▸ Task description
What you return must be every line from the beginning of the data through the line holding "moment 1.446 μB", unchanged.
-- -- --
Computed values

Compound	Space group	Case	Method	Remark	Result
layered hexagonal AlN	-	O replacing N (ON), 1 in 24	vdW-DF2	doubtful	total spin magnetic moment of the cell 0.250 μB; maximum atom-resolved spin moment 0.018 μB
wurtzite Si0.5Ge0.5	P63mc, hexagonal	As replacing Ge (AsGe), 25% As	DFT (LDA)	doubtful	total spin magnetic moment of the cell 0.066 μB; maximum atom-resolved spin moment 0.013 μB
hexagonal Ti3Co3Ge2Si	P-62m, hexagonal	As replacing Ge (AsGe), 25% As	DFT-PBEsol	doubtful	total spin magnetic moment of the cell 0.165 μB; maximum atom-resolved spin moment 0.259 μB
orthorhombic SrI2	Pnma, orthorhombic	S replacing I (SI) (3-fold site), 1 in 16	DFT-PBE	-	total spin magnetic moment of the cell 1 μB
trigonal ordered Ga0.5Al0.5N	P3m1, trigonal	neutral Ga-on-N antisite defect (GaN) (next to 3 Al and 1 Ga), 36-atom cell	PBE+D4	-	total spin magnetic moment of the cell 2 μB; maximum atom-resolved spin moment 1.446 μB
monoclinic ScGa2Al3N6	Cm, monoclinic	neutral N monovacancy (VN) (site 2 of 6), 36-atom cell	RPBE	doubtful	total spin magnetic moment of the cell 0.333 μB; maximum atom-resolved spin moment 0.066 μB
rhombohedral ordered PbS0.5Se0.5	R-3m, rhombohedral	neutral Pb-on-Se antisite defect (PbSe), 52-atom cell	DFT-PBEsol	doubtful	total spin magnetic moment of the cell 0.163 μB; maximum atom-resolved spin moment 0.029 μB
trigonal ordered In0.5Ga0.5Se	P-3m1, trigonal	Zn replacing Ga (ZnGa), under -1.2% of biaxial strain in the (0001) plane, 1 in 8	PBE+D4	doubtful: the moment doesn't fit the electron count, so bands are partly filled on this k-mesh	total spin magnetic moment of the cell 0.555 μB; maximum atom-resolved spin moment 0.069 μB
spinel Sn3N4	-	neutral Sn monovacancy (VSn) (6-fold site), 28-atom cell	DFT-PBEsol	-	total spin magnetic moment of the cell 4 μB; maximum atom-resolved spin moment 0.421 μB
orthorhombic ordered SnS1.5Se0.5	Ima2, orthorhombic	Ga replacing Sn (GaSn) (next to 4 S and 2 Se), 1 in 8	RPBE	doubtful	total spin magnetic moment of the cell 0.001 μB; maximum atom-resolved spin moment 0.000 μB
orthorhombic AlPS4	P222, orthorhombic	Br replacing S (BrS) (site 2 of 2), 1 in 16	PBE+D3	-	total spin magnetic moment of the cell 1 μB; maximum atom-resolved spin moment 0.385 μB
orthorhombic Al6PAs3Sb2	Pmm2, orthorhombic	neutral Sb monovacancy (VSb) (site 1 of 2), 24-atom cell	DFT (LDA)	doubtful: the moment doesn't fit the electron count, so bands are partly filled on this k-mesh	total spin magnetic moment of the cell 0.826 μB; maximum atom-resolved spin moment 0.038 μB
β-InSe	P63/mmc, hexagonal	Zn replacing In (ZnIn), 1 in 16	r2SCAN+rVV10	doubtful	total spin magnetic moment of the cell 0.222 μB; maximum atom-resolved spin moment 0.016 μB
triclinic SiGe3N4O2	P1, triclinic	C replacing N (CN) (site 2 of 4), 1 in 12	DFT (LDA)	-	total spin magnetic moment of the cell 1 μB; maximum atom-resolved spin moment 0.616 μB
tetragonal Rb2Ca2AsSb	P4mm, tetragonal	Ba replacing Rb (BaRb) (next to 4 As, 4 Ca, 4 Rb and 2 Sb), under +1.5% of biaxial strain in the (001) plane, 1 in 8	DFT-PBEsol	doubtful	total spin magnetic moment of the cell 0.460 μB; maximum atom-resolved spin moment 0.037 μB
tetragonal Cu2CaO2	I41/amd, tetragonal	N replacing O (NO), 12.5% N	DFT-PBE	-	total spin magnetic moment of the cell 0.959 μB; maximum atom-resolved spin moment 0.151 μB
-- -- --
▸ The answer
Computed values

Compound	Space group	Case	Method	Remark	Result
layered hexagonal AlN	-	O replacing N (ON), 1 in 24	vdW-DF2	doubtful	total spin magnetic moment of the cell 0.250 μB; maximum atom-resolved spin moment 0.018 μB
wurtzite Si0.5Ge0.5	P63mc, hexagonal	As replacing Ge (AsGe), 25% As	DFT (LDA)	doubtful	total spin magnetic moment of the cell 0.066 μB; maximum atom-resolved spin moment 0.013 μB
hexagonal Ti3Co3Ge2Si	P-62m, hexagonal	As replacing Ge (AsGe), 25% As	DFT-PBEsol	doubtful	total spin magnetic moment of the cell 0.165 μB; maximum atom-resolved spin moment 0.259 μB
orthorhombic SrI2	Pnma, orthorhombic	S replacing I (SI) (3-fold site), 1 in 16	DFT-PBE	-	total spin magnetic moment of the cell 1 μB
trigonal ordered Ga0.5Al0.5N	P3m1, trigonal	neutral Ga-on-N antisite defect (GaN) (next to 3 Al and 1 Ga), 36-atom cell	PBE+D4	-	total spin magnetic moment of the cell 2 μB; maximum atom-resolved spin moment 1.446 μB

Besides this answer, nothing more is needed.